Exercise brief
Please give back, word for word, only the lines starting at the one containing "With phonons at" and ending at the one containing "Calculations on In2Ga2Te3" within the material below.
***** Exercise materials *****
With DFT-r2SCAN, we obtain for TiMoRe2 (P4/mmm) a magnetic moment of 0.00 Bohr magnetons per atom.

With DFT-r2SCAN, we obtain for CoBe8Ga (R-3m) a rigidity modulus of 70 GPa and a Young's modulus of elasticity of 176 GPa.

Calculations on Lu3SiSe2 (Immm) (spin-orbit: if heavy) with the Boltzmann equation for a metal (on r2SCAN's electron-phonon coupling, with PBEsol's spin-orbit correction) yield a resistivity due to phonon scattering at 300 K, calculated with the r2SCAN functional and any correction for spin-orbit interaction of 18.28 μΩ cm, a phonon-limited resistivity at 300 K along the most conductive direction (r2SCAN, with any spin-orbit correction) of 16.06 μΩ cm, a ρ_max/ρ_min over directions (r2SCAN, SOC-corrected where applicable) of 1.24, a conduction-electron mean free path at 300 K calculated with r2SCAN plus any correction for spin-orbit interaction of 11.9 nm, an electron mean free time in the Drude model at 300 K of 14.7 fs and a 300 K resistivity of 8-nm-wide square nanowires from r2SCAN, corrected for spin-orbit interaction where applicable of 28.5 μΩ cm.

Calculations on InSbSe (Pm) with r2SCAN+rVV10 yield a rigidity modulus of 11 GPa and a Young's modulus of elasticity of 28 GPa.

With DFT-r2SCAN, we obtain for the ordered Hf0.5Ti0.5Nb2O4N2(100) surface (Pc) a specific surface energy of 1.31 J m⁻².

Calculations on CsMn3AuTe4 (Ima2) with r2SCAN+rVV10 yield a rigidity modulus of 10 GPa and a Young's modulus of elasticity of 26 GPa.

Experiment gives Zr5Al3 (phase not stated) a density of 5.392 g/cm³ (X-ray density). Calculations on Zr5Al3 (I4/mcm) with DFT-r2SCAN yield a density of 5.38 g/cm³, an energy relative to competing phases of 23 meV/atom, a cohesive energy of 5.33 eV atom⁻¹ and a density of states at the Fermi level of 0.64 per eV per atom.

Calculations on the (001) surface of Mn2FeCo2 (I4/mmm) with DFT-r2SCAN yield a work function of 3.83 eV.

Calculations on Cr4AlB4 (Immm) with DFT-r2SCAN yield a compression modulus of 244 GPa.

Calculations on MgZr2N3 (Cmmm) with DFT-r2SCAN yield a V/N of 11.6 Å³ per atom.

With r2SCAN's bands fitted to HSE06's (with spin-orbit coupling), we obtain for Cu4WO5 (I-4) (temperature: 600, bands: hse06, carriers: holes, doping: 19) an Eg used (HSE06+SOC) of 1.85 eV.

Calculations on Mg2MnF6 (P-31m) with r2SCAN+U yield a density of 3.49 g/cm³ and an energy relative to competing phases of 23 meV/atom.

With phonons at Γ and the response to a field (r2SCAN+rVV10), we obtain for ordered Ga0.25Al0.75Sb (P-43m) a static relative permittivity supplied to AMSET of 12.5 and an effective polar phonon frequency in energy units of 35 meV.

With DFT-r2SCAN, we obtain for Sc4TaN5 (I4/m) a formation energy per atom of -2.04 eV atom⁻¹.

Calculations on CuAu-ordered Ga0.5Al0.5As with r2SCAN+rVV10 yield a formation energy per atom of -0.52 eV atom⁻¹.

Calculations on Cu2Ag2Sn (P4/m) with r2SCAN+rVV10 yield a V/N of 15.8 Å³ per atom.

Calculations on Zn4In2As3I5 (Pmm2) with DFT-r2SCAN yield a magnetic moment of 0.00 Bohr magnetons per atom.

Calculations on the (031) surface of Ta8MoGa2Ge (Cccm) with DFT-r2SCAN yield a work function of 3.94 eV.

Calculations on Sr2MgH4F2 (I4/mmm) with DFT-HSE06 yield a calculated energy band gap of 1.04 eV.

Calculations on Ba2Au3Ga5 (Ibam) with phonons alone in r2SCAN, at 300 K yield a r2SCAN electron mean free path at 300 K of 4.0 nm.

Calculations on Rb3CuO2F2 (Pmma) with r2SCAN+rVV10 yield a V/N of 21.5 Å³ per atom.

With r2SCAN+rVV10, we obtain for Ta3N4 (I4/mmm) a hyperbolic bandwidth of 0.84 eV, a CIELAB chroma of 25, a L* colour parameter of 84, a red–green coordinate a* of 4, a CIELAB yellow-blue coordinate b* of 25 and a minimum plasma frequency over polarization directions of 3.21 eV.

With r2SCAN, at 300 K with vibrations, we obtain for Ti2CoCu (Fm-3m) a r2SCAN volume at 300 K including vibrational effects of 14.03 Å³ per atom.

Calculations on GeB2O5 (C2) with DFT-HSE06 yield a calculated Eg^dir of 6.42 eV, a calculated electronic band gap Eg with SOC included of 6.35 eV, a density of 3.60 g/cm³ and an energy relative to competing phases of 58 meV/atom.

Calculations on In2Ga2Te3 (R-3m) with rev-vdW-DF2 yield a formation energy per atom of -0.23 eV atom⁻¹.

With DFT-r2SCAN, we obtain for ordered Ga0.25Al0.75P (P-43m) a λ (r2SCAN, 0.1 holes/atom) of 0.37, a r2SCAN ωln for hole doping of 0.1 per atom of 23.3 meV, a superconducting Tc from an anisotropic r2SCAN calculation at a hole concentration of 0.1 per atom of 0.5 K and a r2SCAN Tc for p-type doping of 0.1 holes per atom of 0.5 K.

Calculations on In3Sn3Mo2S4 (P3m1) with DFT-r2SCAN yield a formation energy per atom of -0.40 eV atom⁻¹.

With Boltzmann transport at a constant relaxation time (r2SCAN's bands fitted to HSE06's, with spin-orbit coupling), we obtain for La2GeTe (R-3m) a Seebeck coefficient S at 300 K and zero doping of -19 uV/K, an inertial (conductivity) effective mass at 300 K with 10²⁰ electrons/cm³ of 0.19 m0, a thermopower at 300 K for electron doping of 10²⁰ cm⁻³ within the constant scattering time approximation of -24 uV/K, a conductivity effective mass at a hole concentration of 10²⁰ cm⁻³ and 300 K of 0.39 m0, a CRTA Seebeck coefficient α at a p-type carrier density of 10²⁰ cm⁻³ and 300 K of -12 uV/K and an n-type Fermi surface complexity factor Nv*K* at 10²⁰ cm⁻³ and 300 K of 4.1.

Calculations on SiAs (R3m) with r2SCAN+D4 yield a magnetic moment of 0.00 Bohr magnetons per atom.

With DFT-r2SCAN, we obtain for Heusler Co2MnSi (Fm-3m) a density of 7.66 g/cm³, an energy relative to competing phases of -122 meV/atom, a cohesive energy of 4.83 eV atom⁻¹ and a density of states at the Fermi level of 0.28 per eV per atom.

Calculations on Cs2TlNiO3 (P-1) with r2SCAN+U yield a formation energy per atom of -1.17 eV atom⁻¹.

Calculations on Au6Sn5 (C2/c) with DFT-r2SCAN yield a density of 11.82 g/cm³, an energy relative to competing phases of 63 meV/atom, a cohesive energy of 3.40 eV atom⁻¹ and a density of states at the Fermi level of 0.34 per eV per atom.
*****
Output
With phonons at Γ and the response to a field (r2SCAN+rVV10), we obtain for ordered Ga0.25Al0.75Sb (P-43m) a static relative permittivity supplied to AMSET of 12.5 and an effective polar phonon frequency in energy units of 35 meV.

With DFT-r2SCAN, we obtain for Sc4TaN5 (I4/m) a formation energy per atom of -2.04 eV atom⁻¹.

Calculations on CuAu-ordered Ga0.5Al0.5As with r2SCAN+rVV10 yield a formation energy per atom of -0.52 eV atom⁻¹.

Calculations on Cu2Ag2Sn (P4/m) with r2SCAN+rVV10 yield a V/N of 15.8 Å³ per atom.

Calculations on Zn4In2As3I5 (Pmm2) with DFT-r2SCAN yield a magnetic moment of 0.00 Bohr magnetons per atom.

Calculations on the (031) surface of Ta8MoGa2Ge (Cccm) with DFT-r2SCAN yield a work function of 3.94 eV.

Calculations on Sr2MgH4F2 (I4/mmm) with DFT-HSE06 yield a calculated energy band gap of 1.04 eV.

Calculations on Ba2Au3Ga5 (Ibam) with phonons alone in r2SCAN, at 300 K yield a r2SCAN electron mean free path at 300 K of 4.0 nm.

Calculations on Rb3CuO2F2 (Pmma) with r2SCAN+rVV10 yield a V/N of 21.5 Å³ per atom.

With r2SCAN+rVV10, we obtain for Ta3N4 (I4/mmm) a hyperbolic bandwidth of 0.84 eV, a CIELAB chroma of 25, a L* colour parameter of 84, a red–green coordinate a* of 4, a CIELAB yellow-blue coordinate b* of 25 and a minimum plasma frequency over polarization directions of 3.21 eV.

With r2SCAN, at 300 K with vibrations, we obtain for Ti2CoCu (Fm-3m) a r2SCAN volume at 300 K including vibrational effects of 14.03 Å³ per atom.

Calculations on GeB2O5 (C2) with DFT-HSE06 yield a calculated Eg^dir of 6.42 eV, a calculated electronic band gap Eg with SOC included of 6.35 eV, a density of 3.60 g/cm³ and an energy relative to competing phases of 58 meV/atom.

Calculations on In2Ga2Te3 (R-3m) with rev-vdW-DF2 yield a formation energy per atom of -0.23 eV atom⁻¹.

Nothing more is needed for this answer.